EXERCISE ▸ Please state how many lines of the data below contain the word "estimate", offering nothing besides the number.

DATA EXCERPTS ▸

Computed values

Q: What does DFT (r2SCAN) give for an isolated 1.17 nm thick (001) slab of MoSi2 (I4/mmm, tetragonal) (atomic layers: 9, termination: Si on Mo (both surfaces), as-cut outer layer spacing: 1.29 Å, adsorbate: H (ordered, top surface), coverage: 9.7 atoms/nm², temperature: 300 K, current direction: [110]) (remark: not checked against measurements)?
A: The ballistic conductance per width (Fermi level shifted by -0.2 eV) is 5.38 G₀/nm, the ballistic conductance per width (Fermi level shifted by -0.1 eV) is 5.46 G₀/nm, the ballistic conductance per width (Fermi level shifted by +0.1 eV) is 5.33 G₀/nm and the ballistic conductance per width (Fermi level shifted by +0.2 eV) is 5.10 G₀/nm.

Simulation summary

formula; functional; remark; ω_max(Γ) [cm⁻¹]
full-Heusler Co2GeMn; AM05; without LO-TO splitting; 277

At the HSEsol level, cubic intermetallic FeIn4 (Im-3m) (remark: doubtful) shows a Voigt-Reuss-Hill Poisson ratio ν_VRH of 0.272, a polycrystalline longitudinal sound velocity of 3.727 km/s, a polycrystalline transverse sound velocity of 2.086 km/s and an elastic Debye temperature θ_D of 241.5 K. At the B3LYP level, tetragonal lanthanum bismuth aluminum oxide (La2BiAlO6) (I4/m) shows a photon energy at which the absorption coefficient reaches 10 μm⁻¹ of 4.834 eV, a reflectance at 589 nm of 13.92 %, a refractive index at 589 nm of 2.190, a k (589 nm) of 0.000, a refractive index at 193 nm of 2.996 and a k (193 nm) of 1.168. At the r²SCAN level, delta′-dititanium nitride (+1.5% biaxial strain in the (110) plane) shows an out-of-plane strain ε_⊥ for the (110) orientation of -1.195 %. At the MGGAC level, tetragonal calcium hafnium oxide (Ca4Hf3O10) (I4/mmm) shows a directionally averaged hole effective mass (harmonic mean) of 1.427 m₀. According to RS-DDH, double perovskite tricalcium tungstate has a calculated lowest direct band-gap energy E_dir of 5.540 eV. At the LDA level, trigonal cesium sodium vanadium iodide (Cs2NaVI6) (P-3m1) (remark: doubtful: it includes the strain energy of another functional's geometry) shows a formation energy of -1.35 eV atom⁻¹. At the B3PW91 level, monoclinic ordered GaTe0.625Se0.375 (Pm) (Pm order with 19% unlike pairs) shows a calculated lowest direct band-gap energy E_dir of 1.554 eV. At the GGA-PBEsol level, orthorhombic intermetallic AuCu4In (Cmmm) (remark: without LO-TO splitting) shows an ω_max(Γ) of 221 cm^-1.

[PET-OMat-S (machine-learned potential)] Ga2SSe2 (No. 44): ΔHf = -0.61 eV atom⁻¹
[DFT-r2SCAN] ordered PbSe0.5Te0.5 (No. 187): theoretical density = 6.511 g cm⁻³, avg. NN distance rNN = 3.069 Å, lattice parameter along the a axis = 5.386 Å, lattice parameter c = 18.91 Å, average of the 4 shortest interatomic distances from the Pb site = 3.101 Å
[DFT-HSE06] Bi3Sr6IBr2 (No. 12): ΔHf = -1.49 eV atom⁻¹
[PET-MAD-S 1.6 (machine-learned potential)] Zr2GeTiO8 (No. 82): V/N = 10.6 Å^3/atom
[DFT-HSE06] VFeSb (P63/mmc): mean density of states in a window of roughly ±0.2 eV centred on EF = 0.437 states/eV per atom
[rVV10] Al2Ba2Se5 (No. 164): calculated lowest direct band-gap energy E_dir = 1.461 eV
[r2SCAN+rVV10] Ge3Sb2Se2Te4 (No. 160): ΔHf = -0.09 eV atom⁻¹
[PBEsol+SOC] YPd2Sn (Fm-3m), at 10 GPa: mean density of states in a window of roughly ±0.2 eV centred on EF = 0.501 states/eV per atom, mean carrier speed at the Fermi energy = 4.951 10⁵ m/s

DFT results

compound; space group; case; lab value; theory; remark; result
monoclinic BaMnAs2O8; C2/m; -; -; r2SCAN; not the ground state; "lattice constant a 8.115 Å; lattice constant b 5.339 Å; lattice constant c 7.758 Å; density 4.662 g/cm³; mean distance to the nearest neighbour 1.789 Å; β of the conventional cell 94.95 °"
hexagonal RbPbAs; P6_3mc; Au on the Pb site, 1-in-8 replacement; -; PBEsol0; -; calculated gap between filled and empty levels 0.000 eV
orthorhombic Ga4P2AsSb; P222_1; Si on the As site, 1-in-4 replacement; -; PBEsol; -; substitution energy 1.22 eV
monoclinic Ca2Pd6Ga; C2/m; In on the Pd site (11-fold site), 1-in-24 replacement; -; LDA; -; density of states within about 0.4 eV of the Fermi level 0.355 states/eV per atom
tetragonal Ti4IrCo; P4/mmm; -; -; GAM; -; "density of states within about 0.2 eV of the Fermi level 0.640 states/eV per atom; spin polarisation near the Fermi level 4.98 %; largest spin moment on one atom 0.940 μB"
BaPtIn2; P21/m; -; -; SevenNet-l3i5 (machine-learned potential); -; volume 28.1 Å³/atom
Co3NiAl3; R3m; Ru substituting for Co (site 1 of 3), 16.7% Ru; -; PBEsol; doubtful; net spin moment of the cell 6.26 μB
TiSn2S6; -; sheet; -; HSE06; -; "calculated widest gap near the Fermi level 1.442 eV; calculated gap between filled and empty levels 1.442 eV"
orthorhombic MgLa2(001) surface; Cmcm; 14.3 Å thick layer; -; r²SCAN+SOC; doubtful: the cells may differ in a second way, such as a distortion that only some of them made, so their differences needn't come from the stated change; work function 3.09 eV
SrNiF4; -; (010) film, about 7 Å thick (on the ordered crystal's own axes); -; PBEsol; not the ground state; "lattice constant a 3.980 Å; lattice constant b 5.569 Å; mean distance to the nearest neighbour 2.048 Å; height between the outermost atoms 5.715 Å"
MgAgCl3; P21/m; (001) surface, 17.7 Å film; -; r2SCAN; -; calculated band gap 3.00 eV
cubic Sc8Mg3ZnGa4; Pm-3m; -; -; PBEsol; -; formation energy -0.41 eV/atom
cubic NaIn2GaF6; Fm-3m; Pb on the Ga site, 1-in-4 replacement; -; HSE06; -; substitution energy 3.23 eV
orthorhombic GaAl2B2N5(010) surface; Imm2; 21.4 Å thick layer; -; PBEsol; -; surface energy 2.92 J/m2
rock-salt NaCl; -; -; band gap 8.8 eV (cubic); r2SCAN; -; calculated smallest direct gap 6.042 eV
monoclinic Se8Te3O; C2; -; -; r²SCAN+rVV10; doubtful: it relaxed to a cell whose proportions differ from the given one's by over 8%; "median energy of the optical transitions 3.045 eV; energy of mixing from Se2Te and Se2O in the C2 structure 46.70 meV/atom"
monoclinic TaTe3; P2_1/m; sheet, 1 monolayer; -; PET-MAD-S 1.6+D3(BJ) (machine-learned potential); -; cleavage energy 0.41 J/m2
rhombohedral Y3Fe8Ni; R-3m; neutral Fe monovacancy (6-fold site), 36-site supercell; -; r²SCAN+rVV10; -; "density of states within about 0.4 eV of the Fermi level 0.698 states/eV per atom; spin polarisation near the Fermi level -48.18 %; net spin moment of the cell 53.04 μB; largest spin moment on one atom 2.801 μB"
orthorhombic La3Co(001) surface; Pnma; 6.5 Å thick layer; -; PBEsol; -; surface energy 0.95 J/m2
orthorhombic Zr2Ag2In3Sn; Fmmm; -; -; r2SCAN; -; volume 20.8 Å³/atom
monoclinic In3Ga5N8; Pm; neutral Ga monovacancy (site 4 of 5), vs. pure elements, 32 atoms/cell; -; r²SCAN+D3(BJ); -; formation energy 7.49 eV
MgRuIn2; Cmcm; -; -; LDA; -; density of states within about 0.4 eV of the Fermi level 0.452 states/eV per atom
orthorhombic GeSSe; Pmm2; sheet, 3L; -; rVV10; -; cleavage energy 0.37 J/m2
InSiS3; -; sheet; -; r2SCAN; -; hole mass (harmonic mean over directions) 3.167 m_e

Computed values

PBE+D3(BJ) gives monoclinic Mg5ZnO6 (Cm) a theoretical band gap of 2.8 eV.

AM05 gives rhombohedral RuWN2 (R-3m) a theoretical band gap of 0.0 eV.

PBEsol gives tetragonal LuYAl2O6 (P4/mmm) (at the lattice parameters of LaYAl2O6) a theoretical band gap of 2.8 eV.

PBE+D3(BJ) gives monoclinic ScTaAs2I2 (Pm) (at 1 gigapascals) a theoretical band gap of 0.4 eV.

First-principles data

compound	symmetry	system	theory	remark	result
NiAs-type nickel(II) telluride	P63/mmc	-1.5% biaxial strain in the (0001) plane, other dimensions held	DFT (PBE)	-	computed energy gap 0.00 eV
GaScN2	P3m1	-	PET-OMat-S (machine-learned potential)	-	formation enthalpy -1.05 eV atom⁻¹
ordered TaW1.5Mo0.5	Cmm2	-	DFT (PBEsol)	-	atomic volume 16.2 Å³ per atom
O6SnSr2Ti	Fm-3m	+1.2% uniaxial strain along [110]	DFT (PBEsol)	-	density ρ 5.743 g/cc; average nearest-neighbor distance 2.126 angstrom; min. Ti–1NN distance 1.939 angstrom; maximum first-shell Ti–neighbour separation r_max 1.953 angstrom; mean transverse normal strain -0.305 %
antimony sulfoiodide (SbSI)	Pnma	+4.5% shear strain between [010] and [100]	PBE+D3(BJ)	-	m_e* 0.33 m₀
NbPtSe2Te2	P2/m	-	PBE+D3(BJ)	-	DOS near E_F (about ±0.2 eV) 0.727 states/eV per atom
CHf4N3	Pm-3m	-1% biaxial strain in the (001) plane	PET-MAD-S 1.6 (machine-learned potential)	-	E_strained − E_unstrained 4.828 meV/atom; half-trace of the in-plane stress tensor (compression negative) -6.674 GPa
PbSnTe2	-	two-dimensional crystal	PBE+SOC	doubtful	ionization potential 4.15 eV
lanthanum digermanide (LaGe2)	P6/mmm	-	DFT (r2SCAN)	-	atomic volume 24.2 Å³ per atom
CoCu2Pt3	P3m1	-3% biaxial strain in the (11-20) plane	EAM (force field)	-	E_strained − E_unstrained 19.95 meV/atom; half-trace of the in-plane stress tensor (compression negative) -8.114 GPa
CdMnTe2	I-42d	-	DFT (PBEsol)	not the ground state	magnetization M 1.25 μB/atom
BaBiNaO6Zr	P4/nmm	-1.5% uniaxial strain along [110]	DFT (PBE)	-	E_strained − E_unstrained 2.815 meV/atom; longitudinal stress in uniaxial tension (+) or compression (−) -3.908 GPa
First-principles data

Compound & Symmetry & System & Method & Result \\
\hline
Cs2InGaSe4 & C2/m & - & r²SCAN+rVV10 & first-step mass loss due to Se release 6.2 % \\
tripotassium vanadate & Pmn2₁ & - & HSE06 hybrid DFT & calculated bandgap energy 5.36 eV \\
K2 Li4 Te3 & I4/mmm & - & r2SCAN meta-GGA & shear modulus of elasticity 15 GPa; elastic modulus (E) 37 GPa \\
half-Heusler ErNiSb & F4̄3m & - & r²SCAN+rVV10 & energy release (−ΔE) on reactive uptake of N₂ 3.55 eV per molecule \\
Br5 F1 Tl2 V2 & P1̄ & - & r²SCAN+U+rVV10 & maximum local magnetic moment 2.52 μ_B; saturation magnetization 0.00 T; energy of the lowest non-ferromagnetic order relative to the ferromagnetic state -84 meV per magnetic atom \\
Be2 Ir1 & I4/mmm & - & DFT (PBE) & net spin moment 0.00 μB per atom \\
F4 K1 Ni1 & Cmcm & - & r²SCAN+U & maximum local magnetic moment 0.88 μ_B; saturation magnetization 0.00 T; energy of the lowest non-ferromagnetic order relative to the ferromagnetic state -14.1 meV per magnetic atom \\
C1 Co3 In1 & Pm3̄m & - & DFT (PBE) & maximum local magnetic moment 0.31 μ_B; saturation magnetization 0.00 T; absolute value of the spin polarization at E_F 0.0 %; energy of the lowest non-ferromagnetic order relative to the ferromagnetic state -3 meV per magnetic atom \\
Ba6 O17 V2 W2 & R3̄m & - & r2SCAN meta-GGA & volume 15.4 A^3/atom \\
Cs1 O1 Rb1 & F4̄3m & compare: mixture & LDA against the same mixture & E(compound) − E(competing-phase mixture) in DFT-LDA 39 meV atom⁻¹ \\
PbFCl-type CaBrF & P4/nmm & - & rev-vdW-DF2 & calculated band gap of the free-standing monolayer 5.26 eV \\
C₆H₈O₄Se₂ & P1̄ & - & r²SCAN+rVV10 & density 2.24 g/cm^3; ΔE vs. competing phases 209 meV atom⁻¹; cohesive energy (E_coh) 4.52 eV per atom \\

DFT results

Compound	Symmetry	System	Functional	Remark	Result
bare C54-phase TiSi2(001)	-	surface Ti atom (bonded to 8 Si, and to C of the adsorbate; level with the adsorbate-free surface's top heavy atom; one of 2 alike) beside intact adsorbed C2H4, coverage 0.64 per nm²	r2SCAN+rVV10	the thin slab distorts; the surface is metastable, as it has a lower form	Ti-Si bond length (min) 2.53 Å; longest Ti–Si bond length 3.05 Å; d(Ti–C_ads) 2.75 Å
α-GaN	-	germanium-for-nitrogen substitution (Ge_{N}), charge 0, spin 1/2, about C1 symmetry, nucleus: Ge with 4 Ga at 2.24 to 2.33 Å, part of the defect and with the most spin	PBEsol on HSE06 geometries	the isotropic part lacks core polarization	isotropic component of the germanium-73 hyperfine tensor 0.49 MHz; ⁷³Ge dipolar hyperfine constant T (A∥ = a_iso + 2T) -24.4 MHz
RuAl	Pm-3m	tungsten-for-aluminum substitution (W_{Al})	RPBE + defect scattering theory	not checked against measurements	specific residual resistivity (dilute limit) 4.44 μΩ cm per at.%
Ru atom inserted into amorphous Ta2O5	-	charge +1, mean over cells' lowest sites	r2SCAN	a learned potential made the glass	Bader partial charge of ruthenium 0.92 e; total spin magnetic moment 1 μ_B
Compound, Space group, System, Theory, Remark, Result
monoclinic Li4VO4F, "Cc, monoclinic", -, PBE+U, -, formation energy -2.63 eV/atom
tetragonal SrCaTi2O6, "P4mm, tetragonal", "+3.6% (001) biaxial strain, out-of-plane dimension fixed", PBEsol, doubtful, electron effective mass 0.67 mₑ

First-principles data

compound, space group, theory, "electrons per atom (filled shells, Pt 5d)", "band centre from the Fermi level (filled shells, Pt 5d) [eV]", "electrons per atom (filled shells, Ag 4d)", "band centre from the Fermi level (filled shells, Ag 4d) [eV]", "electrons per atom (filled shells, Au 5d)", "band centre from the Fermi level (filled shells, Au 5d) [eV]"
Pt₆AgAuB₂, #191, r2SCAN meta-GGA, 8.9, -3.50, 9.9, -3.98, 9.8, -3.57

Task: estimate the r2SCAN+U result for Cs1 I6 Pu1 in P1̄, #2.
Answer: average net Bader charge per Cs atom 0.86 e, average net Bader charge per Pu atom 1.84 e and average net Bader charge per I atom -0.45 e

Task: estimate the r2SCAN+rVV10 result for Ac2 Ge1 I2 in P3̄m1, #164.
Answer: average net Bader charge per Ac atom 1.80 e, average net Bader charge per Ge atom -2.13 e and average net Bader charge per I atom -0.74 e

Q: What does r2SCAN+rVV10 give for K1 Na5 P2 in Immm, #71?
A: The average net Bader charge per K atom is 0.77 e, the average net Bader charge per Na atom is 0.75 e and the average net Bader charge per P atom is -2.26 e.

Task: estimate the r2SCAN+rVV10 result for Cs2 Cu2 Po4 Ti1 in C222, #21.
Answer: average net Bader charge per Cs atom 0.74 e, average net Bader charge per Ti atom 1.39 e, average net Bader charge per Cu atom 0.08 e and average net Bader charge per Po atom -0.76 e

Q: What does r2SCAN give for Ag5 Au1 Zn4 in C2/m, #12?
A: The average net Bader charge per Ag atom is -0.05 e, the average net Bader charge per Au atom is -0.61 e and the average net Bader charge per Zn atom is 0.22 e.

Task: estimate the r2SCAN result for Pd1 Sc1 Se3 Sr1 in Cmcm, #63.
Answer: average net Bader charge per Sr atom 1.51 e, average net Bader charge per Pd atom -0.13 e, average net Bader charge per Sc atom 1.78 e and average net Bader charge per Se atom -1.05 e

Task: estimate the r2SCAN result for Ti6AuC4 in Cmcm.
Answer: average net Bader charge per Ti atom 1.61 e, average net Bader charge per Au atom -1.85 e and average net Bader charge per C atom -1.95 e

Q: What does r2SCAN give for Pd1 Zn2 in Cmcm, #63?
A: The average net Bader charge per Pd atom is -0.61 e and the average net Bader charge per Zn atom is 0.30 e.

YOUR RESPONSE ▸ 5